Problem details = In how many lines of the data does the word "tetragonal" appear? Give the number by itself.

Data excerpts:
::::::::::
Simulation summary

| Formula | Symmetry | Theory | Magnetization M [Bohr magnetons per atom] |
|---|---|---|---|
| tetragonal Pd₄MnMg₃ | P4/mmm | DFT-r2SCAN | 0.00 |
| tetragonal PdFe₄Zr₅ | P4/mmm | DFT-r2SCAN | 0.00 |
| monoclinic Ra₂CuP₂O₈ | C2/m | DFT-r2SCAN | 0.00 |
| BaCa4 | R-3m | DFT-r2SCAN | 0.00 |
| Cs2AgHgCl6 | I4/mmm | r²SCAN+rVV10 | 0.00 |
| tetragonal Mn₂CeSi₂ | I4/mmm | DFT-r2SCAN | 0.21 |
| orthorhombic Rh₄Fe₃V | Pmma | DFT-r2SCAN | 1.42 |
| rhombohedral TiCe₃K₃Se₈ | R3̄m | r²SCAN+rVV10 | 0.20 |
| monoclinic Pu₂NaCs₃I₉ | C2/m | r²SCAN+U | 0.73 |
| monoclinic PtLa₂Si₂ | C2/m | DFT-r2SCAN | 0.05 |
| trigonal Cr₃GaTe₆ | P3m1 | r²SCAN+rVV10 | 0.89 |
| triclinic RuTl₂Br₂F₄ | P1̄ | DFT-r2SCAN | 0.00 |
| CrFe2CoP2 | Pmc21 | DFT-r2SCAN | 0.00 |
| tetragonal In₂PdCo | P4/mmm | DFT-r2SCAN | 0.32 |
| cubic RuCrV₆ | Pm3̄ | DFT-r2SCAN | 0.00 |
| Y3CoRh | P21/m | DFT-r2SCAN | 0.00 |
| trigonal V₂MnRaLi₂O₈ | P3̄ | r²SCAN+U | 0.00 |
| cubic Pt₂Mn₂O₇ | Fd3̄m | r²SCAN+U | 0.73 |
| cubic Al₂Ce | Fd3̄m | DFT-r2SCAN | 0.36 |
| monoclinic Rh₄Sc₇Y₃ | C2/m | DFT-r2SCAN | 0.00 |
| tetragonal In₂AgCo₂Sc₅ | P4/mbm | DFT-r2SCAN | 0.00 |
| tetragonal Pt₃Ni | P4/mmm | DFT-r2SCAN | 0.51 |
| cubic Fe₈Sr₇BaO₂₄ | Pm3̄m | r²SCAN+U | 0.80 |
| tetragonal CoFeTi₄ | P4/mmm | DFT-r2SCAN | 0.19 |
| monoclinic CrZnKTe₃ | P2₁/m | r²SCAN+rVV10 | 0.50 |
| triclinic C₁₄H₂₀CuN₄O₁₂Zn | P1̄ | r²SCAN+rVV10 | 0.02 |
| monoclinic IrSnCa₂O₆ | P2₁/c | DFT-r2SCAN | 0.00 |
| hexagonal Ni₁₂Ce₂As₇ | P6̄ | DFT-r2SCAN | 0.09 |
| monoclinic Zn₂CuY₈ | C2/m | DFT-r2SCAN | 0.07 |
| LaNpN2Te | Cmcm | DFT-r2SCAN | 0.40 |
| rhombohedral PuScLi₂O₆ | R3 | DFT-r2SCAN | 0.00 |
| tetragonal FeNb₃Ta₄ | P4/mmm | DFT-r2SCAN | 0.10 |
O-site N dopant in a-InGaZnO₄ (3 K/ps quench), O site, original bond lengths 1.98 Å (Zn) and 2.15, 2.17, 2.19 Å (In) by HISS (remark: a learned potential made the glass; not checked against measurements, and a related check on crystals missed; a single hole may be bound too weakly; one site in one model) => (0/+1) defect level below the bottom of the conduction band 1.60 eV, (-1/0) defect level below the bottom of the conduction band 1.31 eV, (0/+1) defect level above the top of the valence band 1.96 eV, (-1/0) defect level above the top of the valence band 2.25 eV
::::::::::
Written response = 8